In the records that come next, find every line with "state". Return those lines.

*** LISTED ENTRIES Section Begins ***

I 0.766 0.865 0.633
I 0.069 0.007 0.063
I 0.281 0.152 0.367
I 0.487 0.368 0.877
Cl 0.620 0.551 0.219
Au has 2 I/Cl at 2.35–2.64 Å.
By those neighbours, the Au polyhedra share corners with one another and form chains. All the bonds between cations and anions together form chains.
Volume 31.00 Å³/atom. Energy +8.8 meV/atom above DFT's lowest, where the learned potential had +9.4 above its own lowest of these.
On the final k-mesh, 4×4×3, the largest force is 0.004 eV/Å.
The gap is 2.10 eV, and the smallest direct one 2.18 eV.
The valence top lies at Y, and is, by the weights at the k-mesh's own edge, 60% Au d, 29% I p and 7% Au s. Its inverse masses along x, y and z are 0.58, 1.30 and -0.05 per electron mass.
The conduction bottom lies at X, and is, by the weights at the k-mesh's own edge, 28% I p, 26% Au d, 18% Au s, 12% Au p and 6% I s. Its inverse masses along x, y and z are 2.68, 3.07 and 2.32 per electron mass.
The relaxation and the bands in r²SCAN+rVV10 took 616 s on 16 CPU cores (AMD EPYC).
In our DFT code, on that code's own k-mesh, r²SCAN without rVV10 gives a gap of 2.21 eV and the hybrid with 16.3% exact exchange 3.13 eV. That share is 1/ε∞, with ε∞ = 6.12 from r²SCAN's linear response for F1-1, since this one's own ε∞ wasn't calculated. Adding the shift gives 3.02 eV.

S686, an ordered state, has 40 atoms in the cell that was calculated.
Relaxed:
P1; a 9.410, b 9.910, c 14.001, α 104.2, β 96.8, γ 93.8
Au 0.406 0.047 0.509
Au 0.106 0.974 0.014
Au 0.196 0.692 0.022
Au 0.302 0.373 0.509
Au 0.202 0.656 0.506
Au 0.894 0.545 0.020
Au 0.997 0.253 0.012
Au 0.104 0.956 0.506
Au 0.005 0.261 0.511
Au 0.594 0.230 0.884
Au 0.815 0.834 0.013
Au 0.906 0.542 0.509
Au 0.799 0.875 0.506
Au 0.510 0.763 0.016
Au 0.575 0.484 0.042
Au 0.705 0.155 0.511
Au 0.607 0.452 0.512
Au 0.409 0.294 0.148
Au 0.456 0.045 0.996
Au 0.501 0.770 0.509
I 0.391 0.793 0.179
I 0.372 0.373 0.895
I 0.330 0.158 0.363
I 0.290 0.579 0.667
I 0.164 0.394 0.170
I 0.236 0.950 0.857
I 0.097 0.742 0.353
I 0.104 0.169 0.661
I 0.983 0.974 0.173
I 0.020 0.546 0.865
I 0.877 0.761 0.649
I 0.827 0.112 0.854
I 0.672 0.349 0.666
I 0.647 0.172 0.150
I 0.629 0.729 0.852
I 0.542 0.566 0.363
Cl 0.920 0.346 0.372
Cl 0.780 0.567 0.164
Cl 0.731 0.972 0.368
Cl 0.477 0.958 0.650
Au has 2 I/Cl at 2.37–2.63 Å.
By those neighbours, the Au polyhedra share corners with one another and form chains. All the bonds between cations and anions together form chains.
Volume 31.26 Å³/atom. Energy +11.1 meV/atom above DFT's lowest, where the learned potential had +10.6 above its own lowest of these.
On the final k-mesh, 3×3×2, the largest force is 0.025 eV/Å.
The gap is 1.88 eV, and the smallest direct one 1.90 eV.
The valence top lies at k = (0.000, 0.000, 0.000) in the calculated cell's axes, and is, by the weights at the k-mesh's own edge, 61% Au d, 30% I p and 5% Cl p. Its inverse masses along x, y and z are 2.73, 2.06 and 0.23 per electron mass.
The conduction bottom lies at k = (0.000, 0.000, 0.500) in the calculated cell's axes, and is, by the weights at the k-mesh's own edge, 28% I p, 24% Au d, 22% Au s, 8% Au p and 6% I s. Its inverse masses along x, y and z are 2.21, 0.94 and -0.51 per electron mass.
The relaxation and the bands in r²SCAN+rVV10 took 11762 s on 16 CPU cores (Intel(R) Xeon(R) Processor).
In our DFT code, on that code's own k-mesh, r²SCAN without rVV10 gives a gap of 1.89 eV and the hybrid with 16.3% exact exchange 2.88 eV. That share is 1/ε∞, with ε∞ = 6.12 from r²SCAN's linear response for F1-1, since this one's own ε∞ wasn't calculated. Adding the shift gives 2.88 eV.

S702, an ordered state of polymorph S686, has 40 atoms in the cell that was calculated.
Relaxed:
P1; a 9.463, b 9.827, c 14.057, α 104.2, β 97.3, γ 93.3
Au 0.298 0.595 0.499
Au 0.198 0.912 0.008
Au 0.896 0.573 0.367
Au 0.896 0.809 0.996
Au 0.750 0.383 0.473
Au 0.595 0.715 0.001
Au 0.403 0.313 0.496
Au 0.297 0.611 0.002
Au 0.109 0.171 0.495
Au 0.999 0.508 0.003
Au 0.809 0.101 0.494
Au 0.700 0.404 0.996
Au 0.489 0.028 0.501
Au 0.406 0.292 0.999
Au 0.180 0.881 0.506
Au 0.109 0.190 0.008
Au 0.871 0.824 0.528
Au 0.805 0.085 0.992
Au 0.711 0.635 0.629
Au 0.501 0.001 0.001
I 0.204 0.710 0.851
I 0.125 0.446 0.346
I 0.471 0.743 0.651
I 0.383 0.502 0.149
I 0.622 0.511 0.846
I 0.528 0.285 0.338
I 0.941 0.504 0.628
I 0.792 0.295 0.143
I 0.025 0.289 0.858
I 0.281 0.307 0.653
I 0.429 0.090 0.842
I 0.301 0.885 0.352
I 0.690 0.129 0.653
I 0.575 0.914 0.161
I 0.673 0.718 0.376
I 0.971 0.720 0.153
Cl 0.932 0.075 0.353
Cl 0.184 0.103 0.149
Cl 0.822 0.893 0.852
Cl 0.073 0.906 0.654
Au has 2 I/Cl at 2.38–2.64 Å.
By those neighbours, the Au polyhedra share corners with one another and form chains. All the bonds between cations and anions together form chains.
Volume 31.29 Å³/atom. Energy +13.1 meV/atom above DFT's lowest, where the learned potential had +12.3 above its own lowest of these.
On the final k-mesh, 3×3×2, the largest force is 0.019 eV/Å.
The gap is 1.79 eV, and the smallest direct one 1.81 eV.
The valence top lies at k = (0.000, 0.000, 0.000) in the calculated cell's axes, and is, by the weights at the k-mesh's own edge, 60% Au d, 32% I p, 4% Cl p and 3% Au s. Its inverse masses along x, y and z are 2.68, 2.04 and 0.16 per electron mass.
The conduction bottom lies at k = (0.000, 0.000, 0.500) in the calculated cell's axes, and is, by the weights at the k-mesh's own edge, 28% I p, 24% Au d, 22% Au s, 8% Au p and 6% I d. Its inverse masses along x, y and z are 2.00, 0.97 and 0.28 per electron mass.
The relaxation and the bands in r²SCAN+rVV10 took 10879 s on 16 CPU cores (Intel(R) Xeon(R) Processor @ 2.80GHz).
In our DFT code, on that code's own k-mesh, r²SCAN without rVV10 gives a gap of 1.80 eV and the hybrid with 16.3% exact exchange 2.78 eV. That share is 1/ε∞, with ε∞ = 6.12 from r²SCAN's linear response for F1-1, since this one's own ε∞ wasn't calculated. Adding the shift gives 2.77 eV.

S722, an ordered state, has 20 atoms in the cell that was calculated.
Relaxed:
P-1; a 8.068, b 8.610, c 9.713, α 69.3, β 76.1, γ 89.6
Au 2i 0.039 0.110 0.057
Au 2i 0.276 0.099 0.782
Au 2i 0.192 0.098 0.324
Au 2i 0.592 0.323 0.637
Au 2i 0.845 0.216 0.828
I 2i 0.136 0.366 0.118
I 2i 0.287 0.852 0.524
I 2i 0.877 0.677 0.394
I 2i 0.592 0.163 0.068
Cl 2i 0.498 0.512 0.749
Au has 1 or 2 I/Cl at 2.29–2.65 Å.
By those neighbours, the Au polyhedra share corners with one another and form isolated groups. All the bonds between cations and anions together form isolated groups.
Volume 30.53 Å³/atom. Energy +12.2 meV/atom above DFT's lowest, where the learned potential had +14.1 above its own lowest of these.
On the final k-mesh, 3×3×3, the largest force is 0.022 eV/Å.
The gap is 0.61 eV, and direct.
The valence top lies at V_2, and is, by the weights at the k-mesh's own edge, 54% Au d, 32% I p, 9% Au s and 3% Cl p. Its inverse masses along x, y and z are 1.16, 0.68 and 0.92 per electron mass.
The conduction bottom lies at V_2, and is, by the weights at the k-mesh's own edge, 43% Au d, 25% I p, 17% Au s and 11% Au p. Its inverse masses along x, y and z are 1.79, 1.32 and 1.63 per electron mass.
The relaxation and the bands in r²SCAN+rVV10 took 4353 s on 16 CPU cores (AMD EPYC).
In our DFT code, on that code's own k-mesh, r²SCAN without rVV10 gives a gap of 0.61 eV and the hybrid with 16.3% exact exchange 1.34 eV. That share is 1/ε∞, with ε∞ = 6.12 from r²SCAN's linear response for F1-1, since this one's own ε∞ wasn't calculated. Adding the shift gives 1.34 eV.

*** LISTED ENTRIES Section Ends ***

WORKED SOLUTION
S686, an ordered state, has 40 atoms in the cell that was calculated.
S702, an ordered state of polymorph S686, has 40 atoms in the cell that was calculated.
S722, an ordered state, has 20 atoms in the cell that was calculated.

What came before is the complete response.